**WHAT YOU NEED TO DO:**
For this exercise, return exactly the lines of the material below that begin at the one with "- Li2MnZrSe4 [P2/m], magnetic" and stop after the one with "- VSn2S4Se2 [C2/m], same".

**DATA:**

►

First-principles data

- Mn2RuC6N6 [P-31m]: HSE06 total magnetic moment per atom 0.0 μB per atom
- MnFe8Pd3 [Pmmm]: r²SCAN total magnetic moment per atom 2.4 μB per atom
- CrNiF6 [R-3], -3% equibiaxial strain in (0001), other strain components zero: r²SCAN total magnetic moment per atom 0.0 μB per atom
- Ir5Co [Amm2], spiral magnetic structure, 90° turn angle: BLYP total magnetic moment per atom 0.0 μB per atom
- Mg2GdAg [I4/mmm]: PBEsol total magnetic moment per atom 0.0 μB per atom
- CoRu2Fe [P4/mmm]: BLYP+SOC (remark: doubtful) total magnetic moment per atom 0.1 μB per atom
- CdCo2AsP [I4mm]: PBEsol total magnetic moment per atom 0.1 μB per atom
- Li2MnZrSe4 [P2/m], magnetic ordering: ferromagnetic: HSE06 total magnetic moment per atom 0.6 μB per atom
- VSn2S4Se2 [C2/m], same cell size and shape as TaSn2S4Se2: rVV10 total magnetic moment per atom 0.1 μB per atom
- NpNi2 [R-3m], +1.5% strain along [0001], no Poisson relaxation: r²SCAN total magnetic moment per atom 0.0 μB per atom [experiment: unstrained NpNi2 (Fd-3m): saturation moment per atom 0.4 μB]
- CrIr2 [I4/mmm], same cell size and shape as CrPt2: MS1 total magnetic moment per atom 0.0 μB per atom
- NaLi2CrO4 [I-42m]: TASK total magnetic moment per atom 0.1 μB per atom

◄

**ANSWER TO THE PROBLEM:**
- Li2MnZrSe4 [P2/m], magnetic ordering: ferromagnetic: HSE06 total magnetic moment per atom 0.6 μB per atom
- VSn2S4Se2 [C2/m], same cell size and shape as TaSn2S4Se2: rVV10 total magnetic moment per atom 0.1 μB per atom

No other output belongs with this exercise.